How many lines below hold "thermal"? Answer with only the number.

▸ **EXCERPTED RECORDS**:
☆ ☆ ☆

Estimates, from a fitted model

For each compound: ML-estimated highest phonon frequency [cm-1]; ML-estimated volume per atom [Å³]; ML-estimated polycrystalline bulk modulus [GPa]; ML-estimated characteristic Debye temperature [K]; ML-estimated linear thermal expansion coefficient [×10⁻⁶ K⁻¹]
WNa₂Br₆, 250 29.6 14 130 30.1
Sr₂Fe₀.₃₉Ni₀.₆₁Te₀.₉₁O₆ (C2/m), 750 12.43 140 409 10.9
CrMgSr₂O₆, 790 11.94 130 500 11.8
Gd₁.₈₄Tb₀.₁₆MnMgO₆, 690 11.28 170 482 9.6
Zn₂Cs₇H₁₁, 1200 24.5 10 164 27.8
Er₅Ge₂N₂, 440 19.38 110 324 10.5
PtCr₂O₄, 690 10.75 200 438 6.2
AgGeNO, 920 14.27 71 302 7.2
Mg₇Br₁₀ (C2/m), 310 26.2 22 205 28.8
Zr4AlNa3, 310 26.0 36 236 19.5
ScKCs₂I₆, 200 45.6 12 113 33.4
BeSiAs₂, 550 18.75 90 457 5.3
Hf₂K₂SeS₇, 440 24.6 33 224 19.4
FeCs₂C₄O₄, 1900 19.49 33 246 17.0
CaIr₀.₁₂Pt₀.₈₈O₃, 660 11.42 160 389 9.0
SBiF (Pnma), 360 20.2 45 197 18.4
Ta₂BaHfCaN₆, 850 14.07 160 409 8.6
CsHSe, 2000 29.9 13 128 29.6
ErSeBr, 210 29.9 26 172 15.6
MnTa₂O₄, 690 12.00 180 393 5.0
Tm6Si2O13, 950 12.51 150 426 8.0
Mn₂Rb₆O₅, 500 22.1 36 213 23.8
CuO2Cl, 860 15.92 28 242 22.1
Sr4S3, 250 29.9 46 268 17.7
NaOGeN, 880 13.18 80 481 10.2
Gd₃LiTe₂O₅, 580 17.27 76 277 14.7
K₂NaGa₀.₉₈Cr₀.₀₂F₆, 550 14.00 49 403 25.6
BeSiP2 (I-42d), 610 16.52 100 656 4.3
Zr₃Sb, 240 22.4 100 213 9.6
K₇Ga₃O₈, 660 17.50 50 322 20.3
CuBaO₂, 540 16.12 90 326 14.0
Rb₃PS₄, 590 30.1 18 169 33.7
AlGaAs (31.25% Al)/HgMgS (6.25% Hg) on a (001) MgS substrate by ML-HSE06 with spin–orbit coupling (remark: this method failed a lab check) -> valence-band edge of Al0.3125Ga0.6875As above that of Hg0.0625Mg0.9375S 2.10 eV
AlP/AlGaP (18.75% Al) on a (001) GaAs substrate by ML-HSE06 with spin–orbit coupling (remark: this method failed a lab check) -> conduction-band edge of Al0.1875Ga0.8125P above that of AlP 0.31 eV
YCrMoO6 in #14 by ML-r2SCAN+U and HSE06 -> electronic part of the relative permittivity (εel) 5.02
Gd5Mg3Ni6Au3 in P-31m by ML-r2SCAN meta-GGA -> incompressibility 86 GPa
RaSrZr2O6 in #123, neutral oxygen vacancy defect (Vac_O), O-rich by ML-r2SCAN meta-GGA -> E_form 6.77 eV
TiN(110)–monolayer α-In2Se3 (tetrahedral In down) interface by ML-r2SCAN+rVV10 -> unrelaxed work of adhesion 2.77 J/m²
Ag7Al in #187 by ML-r2SCAN+rVV10 -> incompressibility 115 GPa
antifluorite Mg2C, boron-on-carbon substitution (B_C) by ML-r2SCAN with HSE06 band edges (remark: further charges may be stable) -> acceptor ionization energy (0/1-) 0.65 eV
SmRh(100) [Pm-3m]/TiO2(110) [P42/mnm] stack by ML-r2SCAN+rVV10 (remark: this method failed a lab check) -> W_sep 2.47 J/m²
Ba0.5Pb0.5HfO3/NaSbO3 on a (001) Ba0.5Ca0.5TiO3 substrate by an ML model of a dielectric-dependent hybrid with spin–orbit coupling (remark: this method failed a lab check) -> valence-band edge of Ba0.5Pb0.5HfO3 above that of NaSbO3 1.38 eV
Mn3Ga21Sn40 in P63/mmc, (10-10) surface by ML-RPBE -> DFT-RPBE adsorption energy E_ads of Cl -0.79 eV
LiAlSe2 in P-4m2, (001) surface by ML-r2SCAN+rVV10 -> E_vac − E_VBM 4.34 eV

Learned estimates of DFT results for real and hypothetical materials:

When the Pb–Sn antisite pair in intermetallic Pt$_3$PbSn$_5$ (C2/c) (charge: 0) is calculated with ML-r²SCAN, the energy to exchange two nearby atoms is 0.20 eV.

We ran ML-r²SCAN on the Al–Th antisite pair in intermetallic ThAl$_2$ (Cmcm) (charge: 0) and found that its energy to exchange two nearby atoms is 2.78 eV.

When the Ba–Rh antisite pair in Ba$_2$RhF$_6$ (barium rhodium fluoride) (P4$_2$/mnm) (charge: 0) is calculated with ML-r²SCAN, the energy to exchange two nearby atoms is 2.91 eV.

When the Cd–Pb antisite pair in intermetallic Li$_2$CdPb (Fm$\bar{3}$m) (charge: 0) is calculated with ML-r²SCAN, the energy to exchange two nearby atoms is 0.14 eV.

We ran ML-r²SCAN on the Sb–Zn antisite pair in Ag$_6$ZnSb (silver zinc antimonide) (P4/mmm) (charge: 0) and found that its energy to exchange two nearby atoms is 0.35 eV.

When the Ag–Pt antisite pair in intermetallic Ba$_6$Ag$_3$Pt (P2$_1$/m) (charge: 0) is calculated with ML-r²SCAN, the energy to exchange two nearby atoms is 0.01 eV.

We ran ML-r²SCAN on the In–Pt antisite pair in Au$_8$Fe$_2$GeInPt$_5$ (P4/mmm) (charge: 0) and found that its energy to exchange two nearby atoms is 0.44 eV.

When Zr and Si on each other's sites in Zr5Si3 (I4/mcm) (charge: 0) is calculated with ML-r²SCAN, the energy to exchange two nearby atoms is 3.75 eV.

When Nd and Ta on each other's sites in NdTaO4 (I-4) (charge: 0) is calculated with ML-r²SCAN, the energy to exchange two nearby atoms is 3.23 eV.

We ran ML-r²SCAN on P and Ag on each other's sites in BaNiAgP (P4/nmm) (charge: 0) and found that its energy to exchange two nearby atoms is 1.62 eV.

We ran ML-r2SCAN+U on the Ca–V antisite pair in Ca$_4$VF$_{10}$ (calcium vanadium fluoride) (C2/m) (charge: 0) and found that its energy to exchange two nearby atoms is 0.42 eV.

We ran ML-r2SCAN+rVV10 on the Zn–Hg antisite pair in Hg$_2$ZnS$_3$ (mercury zinc sulfide) (Cc) (charge: 0) and found that its energy to exchange two nearby atoms is 0.02 eV.

When the Sb–Se antisite pair in Ga$_4$Sb$_2$SeSn (F222) (charge: 0) is calculated with ML-r2SCAN+rVV10, the energy to exchange two nearby atoms is -0.05 eV.

We ran ML-r²SCAN on the Cu–Co antisite pair in intermetallic Cu$_6$Co (R$\bar{3}$m) (charge: 0) and found that its energy to exchange two nearby atoms is -0.14 eV.

We ran ML-r²SCAN on the Sn–Rh antisite pair in intermetallic NdRhSn$_5$ (P4/mmm) (charge: 0) and found that its energy to exchange two nearby atoms is 2.04 eV.

When Be and Ca on each other's sites in BeCa4S5 (Cm) (charge: 0) is calculated with ML-r²SCAN, the energy to exchange two nearby atoms is 1.98 eV.

We ran ML-r2SCAN+rVV10 on F and O on each other's sites in C6O10N10F2 (P21/c) (charge: 0) and found that its energy to exchange two nearby atoms is 0.30 eV.

We ran ML-r2SCAN+U on the Mg–Ga antisite pair in Mg$_2$GaO$_3$ (magnesium gallium oxide) (Immm) (charge: 0) and found that its energy to exchange two nearby atoms is -0.29 eV.

We ran ML-r²SCAN on the Li–La antisite pair in LiLaO$_2$ (lithium lanthanum oxide) (R$\bar{3}$m) (charge: 0) and found that its energy to exchange two nearby atoms is 1.67 eV.

When Ni and Cu on each other's sites in NiCuAs6 (C2/m) (charge: 0) is calculated with ML-r2SCAN+rVV10, the energy to exchange two nearby atoms is 0.33 eV.

We ran ML-r²SCAN on the Fe–Mg antisite pair in intermetallic FeMg$_2$ (Pnma) (charge: 0) and found that its energy to exchange two nearby atoms is 0.72 eV.

When Ru and Zr on each other's sites in Zr4Zn3Ga3Ru2 (I-42m) (charge: 0) is calculated with ML-r²SCAN, the energy to exchange two nearby atoms is 2.13 eV.

When Rh and Hf on each other's sites in HfRh3B2 (P6/mmm) (charge: 0) is calculated with ML-r²SCAN, the energy to exchange two nearby atoms is 2.86 eV.

We ran ML-r²SCAN on the Nb–V antisite pair in C$_9$N$_3$Nb$_8$V$_8$ (Fmmm) (charge: 0) and found that its energy to exchange two nearby atoms is -0.04 eV.

We ran ML-r²SCAN on the Bi–Mg antisite pair in intermetallic Mg$_3$Bi (I4/mcm) (charge: 0) and found that its energy to exchange two nearby atoms is 1.47 eV.

We ran ML-r2SCAN+rVV10 on the Cd–Al antisite pair in Al$_4$As$_4$CdS (R3m) (charge: 0) and found that its energy to exchange two nearby atoms is 0.67 eV.

We ran ML-r²SCAN on the Ti–As antisite pair in AsN$_2$Ti (P4/mmm) (charge: 0) and found that its energy to exchange two nearby atoms is 0.55 eV.

When the Cu–Hf antisite pair in intermetallic HfCu$_{12}$ (I4/mmm) (charge: 0) is calculated with ML-r²SCAN, the energy to exchange two nearby atoms is 1.86 eV.

We ran ML-r²SCAN on the Sc–Pd antisite pair in Fe$_7$MgPd$_{22}$Sc$_{28}$Zn$_6$ (P4/mmm) (charge: 0) and found that its energy to exchange two nearby atoms is 0.86 eV.

We ran ML-r2SCAN+rVV10 on Cd and Zn on each other's sites in ZnCd4Se5 (R3m) (charge: 0) and found that its energy to exchange two nearby atoms is -0.13 eV.

We ran ML-r²SCAN on the Al–Pt antisite pair in intermetallic Al$_9$Ga$_6$Pt$_{25}$ (R$\bar{3}$m) (charge: 0) and found that its energy to exchange two nearby atoms is 1.03 eV.

When Ag and Pd on each other's sites in AgPd (Pnma) (charge: 0) is calculated with ML-r²SCAN, the energy to exchange two nearby atoms is 0.08 eV.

compound, symmetry, system, theory, kL (no isotope scattering) [W m-1 K-1]
K2NaNbO4, I-4, at 300 K, ML-r2SCAN, 1.43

1. non-crystalline Se-Sb-Si-Te (29 at.% Sb, 22 at.% Si and 13 at.% Te, balance Se): ML-r2SCAN+rVV10 (remark: a learned potential made the glass) E_form -0.15 eV atom⁻¹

Machine-learning estimates for known or invented materials

[ML-r²SCAN] Y2SnGe2SbPt2 (#12): bulk modulus K = 100 GPa
[ML-r²SCAN+rVV10] CuY3Se2 (#71): bulk modulus K = 76 GPa
[ML-r²SCAN+U] Mg12Y3NdO16 (#2): bulk modulus K = 137 GPa
[ML-r²SCAN+rVV10] TiK2O2Te (#63): bulk modulus K = 36.7 GPa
Estimates, from a fitted model

# ML-estimated band gap [electronvolts]; ML-estimated thermal conductivity [W m⁻¹ K⁻¹]; ML-estimated Debye temperature [K]; ML-estimated highest phonon frequency ω_max [cm⁻¹]; ML-estimated linear thermal expansion coefficient [10⁻⁶/K]
Ir0.7Pt0.3Se2, 0.81, 4.65, 221, 253, 10.7
SiN0.05O1.95, 8.06, 5.2, 596, 1225, 11.1
K2AgCl2I, 3.64, 0.461, 168, 203, 33.7
Bi2InTe4Br, 0.62, 0.51, 152, 146, 19.2
Al0.135Ga0.365In0.5Ge0.06P0.94, 1.89, 5.9, 357, 425, 5.7
ScRbSe2, 2.40, 1.99, 251, 263, 16.9
Mn0.995La0.005O, 3.79, 8.3, 506, 294, 12.2
Ba0.5TaO3, 3.65, 2.54, 394, 902, 7.1
Tl2Cd3Te3.92Ru0.08, 1.17, 0.465, 128, 172, 17.1
Sb6SnTe10, 0.32, 0.78, 168, 160, 18.3
Sr0.05Eu0.95Cd2Sb2, 0.51, 1.80, 181, 143, 15.1
C2/m Bi0.2Sb0.8I, 0.76, 0.55, 119, 158, 28.1
Ag2NaSb, 0.60, 8.6, 159, 175, 30.4
TiC4O4Cl, 3.18, 3.68, 264, 2046, 11.9
NaSn0.4Ge0.6As, 0.79, 1.75, 250, 269, 19.2
Pnma EuGaS2O9, 3.78, 3.05, 398, 1255, 10.4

# Neural-network predictions for materials that may not exist (not first-principles results)

Compound	Space group	System	Theory	Remark	Result
Si (110)–La₂Ni₃ interface, with La segregated at the interface	-	-	ML-DFT (r2SCAN)	-	interface energy -1.32 J/m²
orthorhombic Nd₂Ga₂PbCl₁₀	Pnma	-	ML-r2SCAN+rVV10	without LO-TO splitting	top optical phonon 281 cm-1
a-Sc₀.₀₆Te₀.₆Se₀.₃₄	-	-	ML-r2SCAN+rVV10	a learned potential made the glass	formation energy -0.04 eV/atom
hexagonal Hf₃SnMo₂Ge₃(0001) surface	P6̄2m	-	ML-DFT (r2SCAN)	-	work function 4.41 eV
bromine in platinum at 750 K	-	-	ML-DFT (r2SCAN)	-	free energy of segregation to grain boundaries -0.95 eV
monoclinic Cd₂Hf₃O₈	C2/m	-	ML-DFT (r2SCAN)	-	estimated band gap 3.63 eV
cubic La₃Cu₃Bi₄	I4̄3d	Cr_{Cu}	ML-DD-RSH-CAM	further charges may be stable	transition level above valence band (+1/0) 0.13 eV
Cr (110)/PbO (001) interface	-	-	ML-r2SCAN+rVV10 with HSE06 band edges	-	electron barrier 0.54 eV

Rh3Cu2 (space group No. 87), (310) facet / ML-r²SCAN / work function: 4.93 eV
melt-quenched amorphous Zr0.66Cu0.34 / ML-r²SCAN (remark: a learned potential made the glass) / density: 7.05 g/cm³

☆ ☆ ☆

▸ **ANSWER TO THIS EXERCISE**: 2